Problem:
Give back every entry, exactly as written.

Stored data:
╭──

Relaxed surfaces of NbMo2Hf2C4 (C2/m)

Miller indices refer to the conventional cell with roughly a = 10.6 Å, b = 3.1 Å, c = 7.9 Å, beta = 123.2°. A slab's termination, or an adsorbate's site, needn't be the most stable one. Unless it was free, the lattice is the bulk crystal's, which may come from another functional.

A (31-2) slab (16 C, 8 Hf, 8 Mo and 4 Nb atoms), relaxed in RPBE:
36
Lattice="6.9205 0 0 -0.3385 7.2042 0 0 0 22.3113" pbc="T T F"
C 2.075 0.602 7.649
C 3.418 3.557 7.601
C 4.671 6.446 7.603
Hf 4.193 1.373 7.742
Mo 5.28 4.502 7.739
C 0.434 4.919 7.687
Hf 1.277 2.768 7.817
Nb 2.577 5.687 7.856
Mo -0.157 6.913 7.974
Mo 4.595 6.531 9.831
C 4.234 1.351 9.963
C 1.37 2.727 10.008
Hf 3.53 3.528 10.008
C 2.597 5.649 9.965
C -0.251 7.016 10.031
Nb 2.166 0.596 10.068
Hf 0.46 4.835 10.091
Mo 6.289 1.846 10.198
Mo 4.197 1.423 12.113
Nb 1.399 2.673 12.243
Hf 2.766 5.638 12.22
C 2.195 0.542 12.303
C 6.251 1.918 12.349
C 3.477 3.457 12.28
C 0.63 4.824 12.346
Hf -0.304 6.946 12.304
Mo 5.552 3.942 12.48
Mo 3.383 3.56 14.338
Hf 2.288 0.501 14.494
Nb 0.649 4.786 14.455
Hf 6.292 1.896 14.57
C 2.792 5.554 14.624
Mo 4.867 5.972 14.573
C 1.49 2.667 14.663
C 5.476 4.027 14.709
C -0.192 6.916 14.71

A (31-2) slab with H added as an adsorbate (16 C, 1 H, 8 Hf, 8 Mo and 4 Nb atoms), relaxed in RPBE with the first 18 atoms held:
37
Lattice="6.9205 0 0 -0.3385 7.2042 0 0 0 22.3113" pbc="T T F"
C 2.075 0.602 6.399
C 3.418 3.557 6.351
C 0.434 4.919 6.437
C 4.671 6.446 6.353
Hf 4.193 1.373 6.492
Mo 5.28 4.502 6.489
Hf 1.277 2.768 6.567
Nb 2.577 5.687 6.606
Mo -0.157 6.913 6.724
Mo 4.595 6.531 8.581
C 4.234 1.351 8.713
C 2.597 5.649 8.715
Nb 2.166 0.596 8.818
C 1.37 2.727 8.758
Hf 3.53 3.528 8.758
Hf 0.46 4.835 8.841
C -0.251 7.016 8.781
Mo 6.289 1.846 8.948
Mo 4.194 1.426 10.839
Nb 1.398 2.666 11
C 3.477 3.461 11.026
Hf 2.772 5.638 10.965
C 2.199 0.538 11.06
C 6.247 1.902 11.112
C 0.627 4.816 11.101
Hf -0.303 6.935 11.058
Mo 5.555 3.918 11.245
Mo 3.391 3.583 13.082
Hf 2.324 0.486 13.247
Nb 0.619 4.769 13.206
Hf 6.29 1.837 13.34
C 2.781 5.521 13.347
C 1.508 2.659 13.411
Mo 4.858 6.007 13.386
C 5.474 3.996 13.471
C -0.131 6.889 13.455
H 4.569 0.539 14.023

A (31-2) slab with H added as an adsorbate (16 C, 1 H, 8 Hf, 8 Mo and 4 Nb atoms), relaxed in RPBE with the first 18 atoms held:
37
Lattice="6.9205 0 0 -0.3385 7.2042 0 0 0 22.3113" pbc="T T F"
C 2.075 0.602 6.399
C 3.418 3.557 6.351
C 0.434 4.919 6.437
C 4.671 6.446 6.353
Hf 4.193 1.373 6.492
Mo 5.28 4.502 6.489
Hf 1.277 2.768 6.567
Nb 2.577 5.687 6.606
Mo -0.157 6.913 6.724
Mo 4.595 6.531 8.581
C 4.234 1.351 8.713
C 2.597 5.649 8.715
Nb 2.166 0.596 8.818
C 1.37 2.727 8.758
Hf 3.53 3.528 8.758
Hf 0.46 4.835 8.841
C -0.251 7.016 8.781
Mo 6.289 1.846 8.948
Mo 4.185 1.433 10.831
Nb 1.397 2.675 10.996
C 3.478 3.45 11.043
Hf 2.773 5.637 10.98
C 2.199 0.542 11.066
C 6.241 1.913 11.102
C 0.641 4.822 11.104
Hf -0.299 6.942 11.054
Mo 5.55 3.945 11.224
Mo 3.407 3.493 13.119
Nb 0.685 4.777 13.205
Hf 2.281 0.517 13.255
Hf 6.291 1.891 13.314
Mo 4.861 5.936 13.319
C 1.446 2.67 13.405
C 5.507 4.036 13.435
C 2.798 5.557 13.383
C -0.206 6.904 13.459
H 4.016 1.781 13.8

A (31-2) slab with N added as an adsorbate (16 C, 8 Hf, 8 Mo, 1 N and 4 Nb atoms), relaxed in RPBE with the first 18 atoms held:
37
Lattice="6.9205 0 0 -0.3385 7.2042 0 0 0 22.3113" pbc="T T F"
C 2.075 0.602 6.399
C 3.418 3.557 6.351
C 0.434 4.919 6.437
C 4.671 6.446 6.353
Hf 4.193 1.373 6.492
Mo 5.28 4.502 6.489
Hf 1.277 2.768 6.567
Nb 2.577 5.687 6.606
Mo -0.157 6.913 6.724
Mo 4.595 6.531 8.581
C 4.234 1.351 8.713
C 2.597 5.649 8.715
Nb 2.166 0.596 8.818
C 1.37 2.727 8.758
Hf 3.53 3.528 8.758
Hf 0.46 4.835 8.841
C -0.251 7.016 8.781
Mo 6.289 1.846 8.948
Mo 4.212 1.448 10.924
Nb 1.38 2.685 10.99
C 3.477 3.462 11.022
Hf 2.771 5.629 10.963
Hf -0.298 6.935 11.047
C 2.204 0.55 11.051
C 6.265 1.925 11.09
C 0.647 4.829 11.098
Mo 5.568 3.959 11.214
Mo 3.446 3.489 13.071
Hf 2.314 0.53 13.238
Nb 0.666 4.781 13.198
N 4.219 1.342 13.326
Hf 6.254 1.886 13.302
C 2.781 5.518 13.35
Mo 4.84 5.969 13.32
C 1.503 2.697 13.376
C 5.518 4.071 13.448
C -0.243 6.895 13.432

╰──

Solution:
Relaxed surfaces of NbMo2Hf2C4 (C2/m)

Miller indices refer to the conventional cell with roughly a = 10.6 Å, b = 3.1 Å, c = 7.9 Å, beta = 123.2°. A slab's termination, or an adsorbate's site, needn't be the most stable one. Unless it was free, the lattice is the bulk crystal's, which may come from another functional.

A (31-2) slab (16 C, 8 Hf, 8 Mo and 4 Nb atoms), relaxed in RPBE:
36
Lattice="6.9205 0 0 -0.3385 7.2042 0 0 0 22.3113" pbc="T T F"
C 2.075 0.602 7.649
C 3.418 3.557 7.601
C 4.671 6.446 7.603
Hf 4.193 1.373 7.742
Mo 5.28 4.502 7.739
C 0.434 4.919 7.687
Hf 1.277 2.768 7.817
Nb 2.577 5.687 7.856
Mo -0.157 6.913 7.974
Mo 4.595 6.531 9.831
C 4.234 1.351 9.963
C 1.37 2.727 10.008
Hf 3.53 3.528 10.008
C 2.597 5.649 9.965
C -0.251 7.016 10.031
Nb 2.166 0.596 10.068
Hf 0.46 4.835 10.091
Mo 6.289 1.846 10.198
Mo 4.197 1.423 12.113
Nb 1.399 2.673 12.243
Hf 2.766 5.638 12.22
C 2.195 0.542 12.303
C 6.251 1.918 12.349
C 3.477 3.457 12.28
C 0.63 4.824 12.346
Hf -0.304 6.946 12.304
Mo 5.552 3.942 12.48
Mo 3.383 3.56 14.338
Hf 2.288 0.501 14.494
Nb 0.649 4.786 14.455
Hf 6.292 1.896 14.57
C 2.792 5.554 14.624
Mo 4.867 5.972 14.573
C 1.49 2.667 14.663
C 5.476 4.027 14.709
C -0.192 6.916 14.71

A (31-2) slab with H added as an adsorbate (16 C, 1 H, 8 Hf, 8 Mo and 4 Nb atoms), relaxed in RPBE with the first 18 atoms held:
37
Lattice="6.9205 0 0 -0.3385 7.2042 0 0 0 22.3113" pbc="T T F"
C 2.075 0.602 6.399
C 3.418 3.557 6.351
C 0.434 4.919 6.437
C 4.671 6.446 6.353
Hf 4.193 1.373 6.492
Mo 5.28 4.502 6.489
Hf 1.277 2.768 6.567
Nb 2.577 5.687 6.606
Mo -0.157 6.913 6.724
Mo 4.595 6.531 8.581
C 4.234 1.351 8.713
C 2.597 5.649 8.715
Nb 2.166 0.596 8.818
C 1.37 2.727 8.758
Hf 3.53 3.528 8.758
Hf 0.46 4.835 8.841
C -0.251 7.016 8.781
Mo 6.289 1.846 8.948
Mo 4.194 1.426 10.839
Nb 1.398 2.666 11
C 3.477 3.461 11.026
Hf 2.772 5.638 10.965
C 2.199 0.538 11.06
C 6.247 1.902 11.112
C 0.627 4.816 11.101
Hf -0.303 6.935 11.058
Mo 5.555 3.918 11.245
Mo 3.391 3.583 13.082
Hf 2.324 0.486 13.247
Nb 0.619 4.769 13.206
Hf 6.29 1.837 13.34
C 2.781 5.521 13.347
C 1.508 2.659 13.411
Mo 4.858 6.007 13.386
C 5.474 3.996 13.471
C -0.131 6.889 13.455
H 4.569 0.539 14.023

A (31-2) slab with H added as an adsorbate (16 C, 1 H, 8 Hf, 8 Mo and 4 Nb atoms), relaxed in RPBE with the first 18 atoms held:
37
Lattice="6.9205 0 0 -0.3385 7.2042 0 0 0 22.3113" pbc="T T F"
C 2.075 0.602 6.399
C 3.418 3.557 6.351
C 0.434 4.919 6.437
C 4.671 6.446 6.353
Hf 4.193 1.373 6.492
Mo 5.28 4.502 6.489
Hf 1.277 2.768 6.567
Nb 2.577 5.687 6.606
Mo -0.157 6.913 6.724
Mo 4.595 6.531 8.581
C 4.234 1.351 8.713
C 2.597 5.649 8.715
Nb 2.166 0.596 8.818
C 1.37 2.727 8.758
Hf 3.53 3.528 8.758
Hf 0.46 4.835 8.841
C -0.251 7.016 8.781
Mo 6.289 1.846 8.948
Mo 4.185 1.433 10.831
Nb 1.397 2.675 10.996
C 3.478 3.45 11.043
Hf 2.773 5.637 10.98
C 2.199 0.542 11.066
C 6.241 1.913 11.102
C 0.641 4.822 11.104
Hf -0.299 6.942 11.054
Mo 5.55 3.945 11.224
Mo 3.407 3.493 13.119
Nb 0.685 4.777 13.205
Hf 2.281 0.517 13.255
Hf 6.291 1.891 13.314
Mo 4.861 5.936 13.319
C 1.446 2.67 13.405
C 5.507 4.036 13.435
C 2.798 5.557 13.383
C -0.206 6.904 13.459
H 4.016 1.781 13.8

A (31-2) slab with N added as an adsorbate (16 C, 8 Hf, 8 Mo, 1 N and 4 Nb atoms), relaxed in RPBE with the first 18 atoms held:
37
Lattice="6.9205 0 0 -0.3385 7.2042 0 0 0 22.3113" pbc="T T F"
C 2.075 0.602 6.399
C 3.418 3.557 6.351
C 0.434 4.919 6.437
C 4.671 6.446 6.353
Hf 4.193 1.373 6.492
Mo 5.28 4.502 6.489
Hf 1.277 2.768 6.567
Nb 2.577 5.687 6.606
Mo -0.157 6.913 6.724
Mo 4.595 6.531 8.581
C 4.234 1.351 8.713
C 2.597 5.649 8.715
Nb 2.166 0.596 8.818
C 1.37 2.727 8.758
Hf 3.53 3.528 8.758
Hf 0.46 4.835 8.841
C -0.251 7.016 8.781
Mo 6.289 1.846 8.948
Mo 4.212 1.448 10.924
Nb 1.38 2.685 10.99
C 3.477 3.462 11.022
Hf 2.771 5.629 10.963
Hf -0.298 6.935 11.047
C 2.204 0.55 11.051
C 6.265 1.925 11.09
C 0.647 4.829 11.098
Mo 5.568 3.959 11.214
Mo 3.446 3.489 13.071
Hf 2.314 0.53 13.238
Nb 0.666 4.781 13.198
N 4.219 1.342 13.326
Hf 6.254 1.886 13.302
C 2.781 5.518 13.35
Mo 4.84 5.969 13.32
C 1.503 2.697 13.376
C 5.518 4.071 13.448
C -0.243 6.895 13.432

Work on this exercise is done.